Work order:
Return the records exactly, with nothing added.

Data records:
┄┄┄┄┄┄

Surrogate-model predictions

With estimated r2SCAN, we obtain for In migration by the interstitial mechanism in HfO2 (space group Pca21) (polar orthorhombic, charge +3) a migration barrier of 2.15 eV. With ML-predicted HSE06, we obtain for Ca on Ga's site next to Mg on Zn's site in InGaZnO4 (space group P2/m) (an ordered alloy) a pair binding energy (neutral pair from neutral constituents, positive means attraction) of 0 eV. Calculations on the Te_N-C_N complex in β-Si3N4 with ML-HSE06 (remark: shallow levels aren't counted) yield a (2-/0) transition level above the valence band of 5.12 eV. Calculations on Fe interstitial migration in 3C-SiC (space group F-43m) (q=+1) with ML-r2SCAN yield a migration barrier of 2.44 eV. Calculations on the H_i-Sn_Al complex in alpha-Al2O3 (space group R-3c) with estimated HSE06 yield a pair binding energy (Fermi level in the middle of the gap, positive means attraction) of -0.33 eV. Calculations on the Lu_Zr-Al_Zr complex in baddeleyite (ZrO2) with ML-predicted HSE06 yield a pair binding energy (neutral pair from neutral constituents, positive means attraction) of 1.43 eV. Calculations on S interstitial migration in bixbyite Y2O3 (space group Ia-3) (q=-2) with ML-estimated r2SCAN yield a migration barrier of 1.73 eV. Calculations on the Cu_i-As_Si complex in Si with surrogate HSE06 yield a pair binding energy (As_Si^+ + Cu_i^0 -> (As_Si-Cu_i)^+, positive means attraction) of 0.04 eV. Calculations on the Cu_i-Ca_Ga complex in Ga1 N1 with ML-estimated HSE06 (remark: shallow levels aren't counted) yield a (0/+) donor level above the valence band of 1.18 eV. Calculations on the Ca_Al-As_N complex in Al1 N1 with ML-estimated HSE06 yield a pair binding energy (neutral pair from neutral constituents, positive means attraction) of 1.04 eV. Calculations on the Lu_Al-Ga_La complex in rhombohedral LaAlO3 (space group R-3c) with ML-HSE06 yield a pair binding energy (Fermi level at the valence band maximum, positive means attraction) of 0.54 eV. With ML-estimated HSE06, we obtain for Ta on Ce's site next to interstitial H in ceria (CeO2) (space group Fm-3m) a pair binding energy (Ta_Ce^0 + H_i^0 -> (Ta_Ce-H_i)^0, positive means attraction) of 0.65 eV.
Approximate values: calculated results with some random noise added.

Approximate r²SCAN+rVV10 puts the work per unit area to rigidly separate the interface for 1L WS2 supported on Al (100) at about 0.66 J/m2.
System: the Ga–In complex (Ga_i–In_Ga) in hexagonal GaN (remark: the host may rearrange around In_Ga–Ga_i(-1)); functional: approximate DFT-HSE06; transition level (+/-) above Ev: 3.0 eV.
System: the NiSi/Si (110) metal-semiconductor junction, with S segregation (remark: this method failed its lab check); functional: approximate r²SCAN with HSE06 band edges; hole injection barrier: 0.89 eV.
At the approximate DFT-HSE06 level, the binding energy of the complex (neutral pair from neutral constituents, > 0 is attractive) for the vacancy–P complex (V_Si–P_Si) in hafnon (HfSiO4) (remark: P_Si–v_Si can rearrange into a lower defect; v_Si(0) can rearrange into a lower defect; v_Si can rearrange into a lower defect) is about 4.90 eV.
For the change in band lineup (Al0.25Ga0.75N minus GaN) for tellurium substituted for nitrogen at the interface of Al0.25Ga0.75N grown on GaN(0001) (2.85×10¹⁴ per cm²), the approximate DFT-HSE06 value is 0.12 eV.
For S in a void on the film side of the a-Ti0.50(Si,Ge)0.50/Si0.5Ge0.5 interface (sample 3, site 3, coordinated by 3 Ti, 3 Ge and 1 Si), the change in electron Schottky barrier height expected from approximate r²SCAN (VASP, relaxed) is 0.2 eV.

Machine-learning estimates, not calculations

The Fe interstitial with Ca on the Hf sublattice as its nearest neighbour in monoclinic HfO2 in P21/c was studied in surrogate HSE06 (remark: shallow levels aren't counted), where its transition level above valence band (+2/+1) equals 1.15 eV.

Aluminum substituting for gallium next to a lanthanum atom occupying a gallium site in wurtzite GaN in P63mc was studied in estimated HSE06 (remark: shallow levels aren't counted), where its +1/0 ionization level above the VBM equals 0.22 eV.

Machine-learning estimates, not calculations

According to ML-predicted r²SCAN+rVV10, I4/mmm Ca4Bi2O(001) on Fm-3m SrCl2(110) has an ideal work of separation of 0.7 J m⁻².

At the ML-predicted r²SCAN+rVV10 level, a Ra(110)/CaNb2O6(010) junction (remark: this method failed a lab check: work of separation) shows an ideal work of separation of 1 J m⁻².

According to ML-predicted r²SCAN+rVV10, Fm-3m LaSe(100) on Im-3m V(100) has an ideal work of separation of 1.9 J m⁻².

At the ML-predicted r²SCAN+rVV10 level, a fcc Co(100)/Mo2N(001) junction shows an ideal work of separation of 3.5 J m⁻².

At the ML-predicted r²SCAN+rVV10 level, Fm-3m YH2(111) on Pmc21 AlInN2(010) [wurtzite (10-10)] (remark: this method failed a lab check: work of separation) shows an ideal work of separation of 1.9 J m⁻².

According to ML-predicted r²SCAN+rVV10, a Pd7Se4(110)/Nb(110) junction has an ideal work of separation of 3.9 J m⁻².

At the ML-predicted r²SCAN+rVV10 level, RuAl(110) on a V2C(110) (ζ-Fe2N type) substrate (remark: this method has passed no lab check, and failed one on pairs that react) shows an ideal work of separation of 4.4 J m⁻².

According to ML-predicted r²SCAN+rVV10, a K(100)/Nb5N6(10-10) junction has an ideal work of separation of 1.2 J m⁻².

According to ML-predicted r²SCAN+rVV10, a Hf2Si(101)/Fe2B(001) junction has an ideal work of separation of 4 J m⁻².

According to ML-predicted r²SCAN+rVV10, a TiC(100)/WB(112) junction has an ideal work of separation of 3.7 J m⁻².

At the ML-predicted r²SCAN+rVV10 level, a Ta6S(100)/Y2Ti2O7(110) junction (remark: this method failed a lab check: work of separation) shows an ideal work of separation of 1.5 J m⁻².

According to ML-predicted r²SCAN+rVV10, R-3c InF3(0001) on R-3m CdCl2(0001) has an ideal work of separation of 0.2 J m⁻².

┄┄┄┄┄┄

Output for this exercise:
Surrogate-model predictions

With estimated r2SCAN, we obtain for In migration by the interstitial mechanism in HfO2 (space group Pca21) (polar orthorhombic, charge +3) a migration barrier of 2.15 eV. With ML-predicted HSE06, we obtain for Ca on Ga's site next to Mg on Zn's site in InGaZnO4 (space group P2/m) (an ordered alloy) a pair binding energy (neutral pair from neutral constituents, positive means attraction) of 0 eV. Calculations on the Te_N-C_N complex in β-Si3N4 with ML-HSE06 (remark: shallow levels aren't counted) yield a (2-/0) transition level above the valence band of 5.12 eV. Calculations on Fe interstitial migration in 3C-SiC (space group F-43m) (q=+1) with ML-r2SCAN yield a migration barrier of 2.44 eV. Calculations on the H_i-Sn_Al complex in alpha-Al2O3 (space group R-3c) with estimated HSE06 yield a pair binding energy (Fermi level in the middle of the gap, positive means attraction) of -0.33 eV. Calculations on the Lu_Zr-Al_Zr complex in baddeleyite (ZrO2) with ML-predicted HSE06 yield a pair binding energy (neutral pair from neutral constituents, positive means attraction) of 1.43 eV. Calculations on S interstitial migration in bixbyite Y2O3 (space group Ia-3) (q=-2) with ML-estimated r2SCAN yield a migration barrier of 1.73 eV. Calculations on the Cu_i-As_Si complex in Si with surrogate HSE06 yield a pair binding energy (As_Si^+ + Cu_i^0 -> (As_Si-Cu_i)^+, positive means attraction) of 0.04 eV. Calculations on the Cu_i-Ca_Ga complex in Ga1 N1 with ML-estimated HSE06 (remark: shallow levels aren't counted) yield a (0/+) donor level above the valence band of 1.18 eV. Calculations on the Ca_Al-As_N complex in Al1 N1 with ML-estimated HSE06 yield a pair binding energy (neutral pair from neutral constituents, positive means attraction) of 1.04 eV. Calculations on the Lu_Al-Ga_La complex in rhombohedral LaAlO3 (space group R-3c) with ML-HSE06 yield a pair binding energy (Fermi level at the valence band maximum, positive means attraction) of 0.54 eV. With ML-estimated HSE06, we obtain for Ta on Ce's site next to interstitial H in ceria (CeO2) (space group Fm-3m) a pair binding energy (Ta_Ce^0 + H_i^0 -> (Ta_Ce-H_i)^0, positive means attraction) of 0.65 eV.
Approximate values: calculated results with some random noise added.

Approximate r²SCAN+rVV10 puts the work per unit area to rigidly separate the interface for 1L WS2 supported on Al (100) at about 0.66 J/m2.
System: the Ga–In complex (Ga_i–In_Ga) in hexagonal GaN (remark: the host may rearrange around In_Ga–Ga_i(-1)); functional: approximate DFT-HSE06; transition level (+/-) above Ev: 3.0 eV.
System: the NiSi/Si (110) metal-semiconductor junction, with S segregation (remark: this method failed its lab check); functional: approximate r²SCAN with HSE06 band edges; hole injection barrier: 0.89 eV.
At the approximate DFT-HSE06 level, the binding energy of the complex (neutral pair from neutral constituents, > 0 is attractive) for the vacancy–P complex (V_Si–P_Si) in hafnon (HfSiO4) (remark: P_Si–v_Si can rearrange into a lower defect; v_Si(0) can rearrange into a lower defect; v_Si can rearrange into a lower defect) is about 4.90 eV.
For the change in band lineup (Al0.25Ga0.75N minus GaN) for tellurium substituted for nitrogen at the interface of Al0.25Ga0.75N grown on GaN(0001) (2.85×10¹⁴ per cm²), the approximate DFT-HSE06 value is 0.12 eV.
For S in a void on the film side of the a-Ti0.50(Si,Ge)0.50/Si0.5Ge0.5 interface (sample 3, site 3, coordinated by 3 Ti, 3 Ge and 1 Si), the change in electron Schottky barrier height expected from approximate r²SCAN (VASP, relaxed) is 0.2 eV.

Machine-learning estimates, not calculations

The Fe interstitial with Ca on the Hf sublattice as its nearest neighbour in monoclinic HfO2 in P21/c was studied in surrogate HSE06 (remark: shallow levels aren't counted), where its transition level above valence band (+2/+1) equals 1.15 eV.

Aluminum substituting for gallium next to a lanthanum atom occupying a gallium site in wurtzite GaN in P63mc was studied in estimated HSE06 (remark: shallow levels aren't counted), where its +1/0 ionization level above the VBM equals 0.22 eV.

Machine-learning estimates, not calculations

According to ML-predicted r²SCAN+rVV10, I4/mmm Ca4Bi2O(001) on Fm-3m SrCl2(110) has an ideal work of separation of 0.7 J m⁻².

At the ML-predicted r²SCAN+rVV10 level, a Ra(110)/CaNb2O6(010) junction (remark: this method failed a lab check: work of separation) shows an ideal work of separation of 1 J m⁻².

According to ML-predicted r²SCAN+rVV10, Fm-3m LaSe(100) on Im-3m V(100) has an ideal work of separation of 1.9 J m⁻².

At the ML-predicted r²SCAN+rVV10 level, a fcc Co(100)/Mo2N(001) junction shows an ideal work of separation of 3.5 J m⁻².

At the ML-predicted r²SCAN+rVV10 level, Fm-3m YH2(111) on Pmc21 AlInN2(010) [wurtzite (10-10)] (remark: this method failed a lab check: work of separation) shows an ideal work of separation of 1.9 J m⁻².

According to ML-predicted r²SCAN+rVV10, a Pd7Se4(110)/Nb(110) junction has an ideal work of separation of 3.9 J m⁻².

At the ML-predicted r²SCAN+rVV10 level, RuAl(110) on a V2C(110) (ζ-Fe2N type) substrate (remark: this method has passed no lab check, and failed one on pairs that react) shows an ideal work of separation of 4.4 J m⁻².

According to ML-predicted r²SCAN+rVV10, a K(100)/Nb5N6(10-10) junction has an ideal work of separation of 1.2 J m⁻².

According to ML-predicted r²SCAN+rVV10, a Hf2Si(101)/Fe2B(001) junction has an ideal work of separation of 4 J m⁻².

According to ML-predicted r²SCAN+rVV10, a TiC(100)/WB(112) junction has an ideal work of separation of 3.7 J m⁻².

At the ML-predicted r²SCAN+rVV10 level, a Ta6S(100)/Y2Ti2O7(110) junction (remark: this method failed a lab check: work of separation) shows an ideal work of separation of 1.5 J m⁻².

According to ML-predicted r²SCAN+rVV10, R-3c InF3(0001) on R-3m CdCl2(0001) has an ideal work of separation of 0.2 J m⁻².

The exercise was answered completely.